Repeat word for word every line of the data below, from the first through the line containing "At the r2SCAN level, Ca2Co2Ga3", and stop there.

Data records
────────────────
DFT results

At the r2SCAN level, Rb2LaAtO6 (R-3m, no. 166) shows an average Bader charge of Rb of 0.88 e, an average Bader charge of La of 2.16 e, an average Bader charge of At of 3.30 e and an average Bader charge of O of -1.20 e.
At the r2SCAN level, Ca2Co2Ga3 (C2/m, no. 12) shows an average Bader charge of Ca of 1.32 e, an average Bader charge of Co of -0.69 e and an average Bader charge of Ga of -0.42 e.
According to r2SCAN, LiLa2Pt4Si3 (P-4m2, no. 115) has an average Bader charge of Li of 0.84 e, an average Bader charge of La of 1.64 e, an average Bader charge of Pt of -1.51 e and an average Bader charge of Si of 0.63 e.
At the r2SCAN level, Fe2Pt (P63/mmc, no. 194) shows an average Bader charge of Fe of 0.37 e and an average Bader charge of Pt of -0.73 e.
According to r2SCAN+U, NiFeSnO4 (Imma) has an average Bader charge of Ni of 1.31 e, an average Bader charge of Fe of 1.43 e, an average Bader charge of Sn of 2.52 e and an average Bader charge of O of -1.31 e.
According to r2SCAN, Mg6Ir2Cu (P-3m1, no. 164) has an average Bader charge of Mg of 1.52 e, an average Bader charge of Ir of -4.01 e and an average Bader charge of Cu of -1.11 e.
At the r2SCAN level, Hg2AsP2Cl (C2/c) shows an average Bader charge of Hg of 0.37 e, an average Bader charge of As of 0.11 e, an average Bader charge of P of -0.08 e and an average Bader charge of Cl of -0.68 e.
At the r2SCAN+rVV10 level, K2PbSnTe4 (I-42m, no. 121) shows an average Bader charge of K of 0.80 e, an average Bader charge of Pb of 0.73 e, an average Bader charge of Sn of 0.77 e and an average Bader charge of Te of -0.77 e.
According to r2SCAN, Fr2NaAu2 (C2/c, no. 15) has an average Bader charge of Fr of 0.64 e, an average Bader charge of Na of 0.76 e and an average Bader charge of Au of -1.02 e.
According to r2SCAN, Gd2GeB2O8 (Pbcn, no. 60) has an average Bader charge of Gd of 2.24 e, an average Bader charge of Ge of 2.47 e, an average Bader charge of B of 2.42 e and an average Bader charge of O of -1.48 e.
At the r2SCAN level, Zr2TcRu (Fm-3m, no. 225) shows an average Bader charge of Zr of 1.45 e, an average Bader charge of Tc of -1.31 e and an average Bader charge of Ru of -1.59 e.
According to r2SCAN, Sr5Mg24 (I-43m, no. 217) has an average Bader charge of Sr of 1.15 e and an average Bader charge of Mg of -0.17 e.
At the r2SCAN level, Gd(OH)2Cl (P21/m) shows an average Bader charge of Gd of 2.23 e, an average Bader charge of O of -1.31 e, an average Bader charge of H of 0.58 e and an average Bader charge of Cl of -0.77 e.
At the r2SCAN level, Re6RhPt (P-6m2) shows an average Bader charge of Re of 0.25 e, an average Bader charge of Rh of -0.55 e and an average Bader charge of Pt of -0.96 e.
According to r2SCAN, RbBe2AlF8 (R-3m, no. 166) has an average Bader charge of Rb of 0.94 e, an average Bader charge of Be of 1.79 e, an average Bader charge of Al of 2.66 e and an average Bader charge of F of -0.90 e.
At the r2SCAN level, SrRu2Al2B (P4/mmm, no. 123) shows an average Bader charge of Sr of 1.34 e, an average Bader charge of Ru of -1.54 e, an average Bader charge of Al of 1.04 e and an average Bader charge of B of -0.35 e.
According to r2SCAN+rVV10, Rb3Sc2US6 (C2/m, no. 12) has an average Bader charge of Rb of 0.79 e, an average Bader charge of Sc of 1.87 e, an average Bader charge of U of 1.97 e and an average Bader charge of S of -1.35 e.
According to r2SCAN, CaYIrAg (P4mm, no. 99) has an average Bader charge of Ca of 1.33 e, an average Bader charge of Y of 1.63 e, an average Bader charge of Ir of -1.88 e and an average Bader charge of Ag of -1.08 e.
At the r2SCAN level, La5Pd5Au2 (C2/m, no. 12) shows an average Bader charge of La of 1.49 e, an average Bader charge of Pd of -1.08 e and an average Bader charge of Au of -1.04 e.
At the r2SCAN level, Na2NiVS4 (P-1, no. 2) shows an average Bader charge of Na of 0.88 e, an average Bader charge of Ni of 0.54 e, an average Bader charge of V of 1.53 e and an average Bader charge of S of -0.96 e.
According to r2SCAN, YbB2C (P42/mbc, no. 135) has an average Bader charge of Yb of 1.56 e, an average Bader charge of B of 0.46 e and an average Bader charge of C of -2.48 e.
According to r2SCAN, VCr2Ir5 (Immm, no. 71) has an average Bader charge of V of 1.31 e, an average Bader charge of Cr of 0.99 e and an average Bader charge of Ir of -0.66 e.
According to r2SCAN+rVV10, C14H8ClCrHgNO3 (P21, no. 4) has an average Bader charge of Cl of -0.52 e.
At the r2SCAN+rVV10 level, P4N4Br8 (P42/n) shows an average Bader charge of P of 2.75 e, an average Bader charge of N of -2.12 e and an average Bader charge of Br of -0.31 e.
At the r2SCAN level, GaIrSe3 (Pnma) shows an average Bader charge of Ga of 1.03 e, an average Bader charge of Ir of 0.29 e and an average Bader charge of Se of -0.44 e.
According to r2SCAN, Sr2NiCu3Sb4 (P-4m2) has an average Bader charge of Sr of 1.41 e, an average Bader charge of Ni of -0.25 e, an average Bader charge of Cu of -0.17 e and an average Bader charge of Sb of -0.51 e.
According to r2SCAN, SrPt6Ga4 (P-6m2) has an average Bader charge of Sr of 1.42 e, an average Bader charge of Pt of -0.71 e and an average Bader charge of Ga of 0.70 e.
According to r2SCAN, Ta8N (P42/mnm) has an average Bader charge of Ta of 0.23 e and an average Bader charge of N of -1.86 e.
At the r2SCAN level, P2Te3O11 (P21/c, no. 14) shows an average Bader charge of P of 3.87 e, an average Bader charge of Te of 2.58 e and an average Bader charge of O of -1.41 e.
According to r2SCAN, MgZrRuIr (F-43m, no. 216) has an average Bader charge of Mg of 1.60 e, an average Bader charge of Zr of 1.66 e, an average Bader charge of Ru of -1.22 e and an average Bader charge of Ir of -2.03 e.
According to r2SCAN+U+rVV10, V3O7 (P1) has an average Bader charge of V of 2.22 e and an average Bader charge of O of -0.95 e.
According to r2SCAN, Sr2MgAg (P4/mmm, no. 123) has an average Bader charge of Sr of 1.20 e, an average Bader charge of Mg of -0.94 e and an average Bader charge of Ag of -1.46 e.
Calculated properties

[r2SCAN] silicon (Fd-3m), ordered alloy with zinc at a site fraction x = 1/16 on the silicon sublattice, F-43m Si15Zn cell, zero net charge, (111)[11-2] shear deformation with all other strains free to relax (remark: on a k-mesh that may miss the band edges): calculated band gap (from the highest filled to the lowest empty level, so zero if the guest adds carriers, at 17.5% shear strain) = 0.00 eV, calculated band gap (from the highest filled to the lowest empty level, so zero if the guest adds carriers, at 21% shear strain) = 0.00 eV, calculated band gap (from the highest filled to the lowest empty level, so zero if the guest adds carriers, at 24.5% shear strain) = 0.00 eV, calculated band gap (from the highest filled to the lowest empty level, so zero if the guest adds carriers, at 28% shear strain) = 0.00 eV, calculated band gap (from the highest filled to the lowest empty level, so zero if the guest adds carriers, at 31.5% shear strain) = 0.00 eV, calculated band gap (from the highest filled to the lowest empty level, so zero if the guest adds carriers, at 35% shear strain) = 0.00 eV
────────────────
→ **RESPONSE BELOW**:
DFT results

At the r2SCAN level, Rb2LaAtO6 (R-3m, no. 166) shows an average Bader charge of Rb of 0.88 e, an average Bader charge of La of 2.16 e, an average Bader charge of At of 3.30 e and an average Bader charge of O of -1.20 e.
At the r2SCAN level, Ca2Co2Ga3 (C2/m, no. 12) shows an average Bader charge of Ca of 1.32 e, an average Bader charge of Co of -0.69 e and an average Bader charge of Ga of -0.42 e.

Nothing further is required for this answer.